Lines with "estimate" in the records below: say how many there are, and add nothing.

**Saved entries**
☆ ☆ ☆ ☆ ☆ ☆ ☆

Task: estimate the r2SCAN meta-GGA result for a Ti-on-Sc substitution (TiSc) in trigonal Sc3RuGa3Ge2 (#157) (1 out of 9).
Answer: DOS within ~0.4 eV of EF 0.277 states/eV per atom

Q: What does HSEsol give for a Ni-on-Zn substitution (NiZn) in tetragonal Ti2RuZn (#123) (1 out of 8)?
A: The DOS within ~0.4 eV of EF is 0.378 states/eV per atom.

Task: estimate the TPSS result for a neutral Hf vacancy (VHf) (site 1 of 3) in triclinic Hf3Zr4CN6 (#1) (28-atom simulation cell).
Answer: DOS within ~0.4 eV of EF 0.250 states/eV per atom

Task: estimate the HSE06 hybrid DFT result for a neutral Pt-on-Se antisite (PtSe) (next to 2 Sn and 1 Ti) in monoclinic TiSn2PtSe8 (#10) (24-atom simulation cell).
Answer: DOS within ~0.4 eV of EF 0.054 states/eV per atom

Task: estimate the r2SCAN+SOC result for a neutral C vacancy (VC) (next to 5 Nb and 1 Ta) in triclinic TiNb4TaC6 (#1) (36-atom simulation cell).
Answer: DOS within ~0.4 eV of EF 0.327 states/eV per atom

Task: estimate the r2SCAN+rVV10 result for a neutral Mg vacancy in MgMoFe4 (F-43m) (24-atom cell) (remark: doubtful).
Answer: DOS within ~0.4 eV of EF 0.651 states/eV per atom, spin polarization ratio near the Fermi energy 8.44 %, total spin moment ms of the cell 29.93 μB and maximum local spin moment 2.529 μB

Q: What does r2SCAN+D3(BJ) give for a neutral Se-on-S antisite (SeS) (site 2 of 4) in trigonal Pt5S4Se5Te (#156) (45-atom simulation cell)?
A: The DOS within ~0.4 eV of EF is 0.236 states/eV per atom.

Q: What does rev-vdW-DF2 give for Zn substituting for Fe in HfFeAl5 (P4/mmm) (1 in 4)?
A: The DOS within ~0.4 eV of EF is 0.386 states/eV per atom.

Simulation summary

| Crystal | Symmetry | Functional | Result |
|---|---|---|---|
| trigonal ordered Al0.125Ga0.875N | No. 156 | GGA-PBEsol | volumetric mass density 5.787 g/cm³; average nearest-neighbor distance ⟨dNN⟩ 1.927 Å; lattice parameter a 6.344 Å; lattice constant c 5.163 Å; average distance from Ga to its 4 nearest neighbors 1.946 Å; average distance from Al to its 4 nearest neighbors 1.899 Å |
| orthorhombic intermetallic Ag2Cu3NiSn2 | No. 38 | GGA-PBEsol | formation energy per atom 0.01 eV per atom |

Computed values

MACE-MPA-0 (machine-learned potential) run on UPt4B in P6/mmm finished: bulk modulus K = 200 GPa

☆ ☆ ☆ ☆ ☆ ☆ ☆

**Answer box**
5